◆ WORK REQUIRED ◆
A verbatim transcript of the lines below, starting at the first and ending with the one that holds "InAl₂N₃ & Cmc2₁, #36", is what should be produced.

Collected data:
^^^^^^^^^^^^^^^^

DFT results

Q: What does r²SCAN give for KCoMnTe<sub>2</sub> (Cc, #9) (remark: the magnetic order is undecided)?
A: The magnetic moment per atom is 0.00 μB/atom.

Task: estimate the r2SCAN+rVV10 result for Y2NiSiCl2 (P3m1) (remark: the magnetic order is undecided).
Answer: magnetic moment per atom 0.09 μB/atom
Formula & Space group & System & Theory & Ionization energy [eV] & expt. \\
\hline
CuIn₃P₂Se₂ & P4̄m2, #115 & (001) surface & r2SCAN+rVV10 & 6.1 & - \\
corundum-type In₂O₃ & - & (011̄2) surface & r²SCAN & 6.2 & In2O3 (Ia-3): ionisation energy 8.15 eV \\
Rb-microcline (RbAlSi₃O₈) & - & (100) surface & r²SCAN & 6.0 & - \\
CdZn₄Se₄S & R3m, #160 & (112̄0) surface & r2SCAN+rVV10 & 6.0 & - \\
Cs₂SnTe₅ & I4/mcm, #140 & (100) surface & r2SCAN+rVV10 & 4.7 & - \\
tetragonal scheelite BiVO4 & I41/a & (001) surface & r2SCAN+rVV10 & 7.5 & - \\
Ti₃O₃N₂ & Cmcm, #63 & (110) surface & r²SCAN & 6.3 & - \\
ZnBeGe₂N₄ & Pc, #7 & (010) surface & r²SCAN & 5.7 & - \\
ZnIn₂Se₄ & P3̄m1, #164 & (0001) surface & r2SCAN+rVV10 & 4.9 & - \\
CaHf(AsO₄)₂ & C2/m, #12 & (101̄) surface & r2SCAN+rVV10 & 7.6 & - \\
Cs₃Ta(O₂)₄ & I4̄2m, #121 & (101) surface & r²SCAN & 3.7 & - \\
CsSc(SO₄)₂ & P3̄m1, #164 & (0001) surface & r2SCAN+rVV10 & 5.8 & - \\
SrV₂O₆ & Pnma, #62 & (001) surface & r²SCAN & 7.2 & - \\
InAl₂N₃ & Cmc2₁, #36 & (010) surface & r2SCAN+rVV10 & 5.6 & - \\
wurtzite LiI & - & (101̄0) surface & r2SCAN+rVV10 & 6.8 & LiI (Fm-3m): ionisation energy 7.3 eV (photoemission threshold) \\
GaPSe₂S₂ & C2, #5 & (100) surface & r2SCAN+rVV10 & 6.0 & - \\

^^^^^^^^^^^^^^^^

◆ ANSWER TO THIS EXERCISE ◆
DFT results

Q: What does r²SCAN give for KCoMnTe<sub>2</sub> (Cc, #9) (remark: the magnetic order is undecided)?
A: The magnetic moment per atom is 0.00 μB/atom.

Task: estimate the r2SCAN+rVV10 result for Y2NiSiCl2 (P3m1) (remark: the magnetic order is undecided).
Answer: magnetic moment per atom 0.09 μB/atom
Formula & Space group & System & Theory & Ionization energy [eV] & expt. \\
\hline
CuIn₃P₂Se₂ & P4̄m2, #115 & (001) surface & r2SCAN+rVV10 & 6.1 & - \\
corundum-type In₂O₃ & - & (011̄2) surface & r²SCAN & 6.2 & In2O3 (Ia-3): ionisation energy 8.15 eV \\
Rb-microcline (RbAlSi₃O₈) & - & (100) surface & r²SCAN & 6.0 & - \\
CdZn₄Se₄S & R3m, #160 & (112̄0) surface & r2SCAN+rVV10 & 6.0 & - \\
Cs₂SnTe₅ & I4/mcm, #140 & (100) surface & r2SCAN+rVV10 & 4.7 & - \\
tetragonal scheelite BiVO4 & I41/a & (001) surface & r2SCAN+rVV10 & 7.5 & - \\
Ti₃O₃N₂ & Cmcm, #63 & (110) surface & r²SCAN & 6.3 & - \\
ZnBeGe₂N₄ & Pc, #7 & (010) surface & r²SCAN & 5.7 & - \\
ZnIn₂Se₄ & P3̄m1, #164 & (0001) surface & r2SCAN+rVV10 & 4.9 & - \\
CaHf(AsO₄)₂ & C2/m, #12 & (101̄) surface & r2SCAN+rVV10 & 7.6 & - \\
Cs₃Ta(O₂)₄ & I4̄2m, #121 & (101) surface & r²SCAN & 3.7 & - \\
CsSc(SO₄)₂ & P3̄m1, #164 & (0001) surface & r2SCAN+rVV10 & 5.8 & - \\
SrV₂O₆ & Pnma, #62 & (001) surface & r²SCAN & 7.2 & - \\
InAl₂N₃ & Cmc2₁, #36 & (010) surface & r2SCAN+rVV10 & 5.6 & - \\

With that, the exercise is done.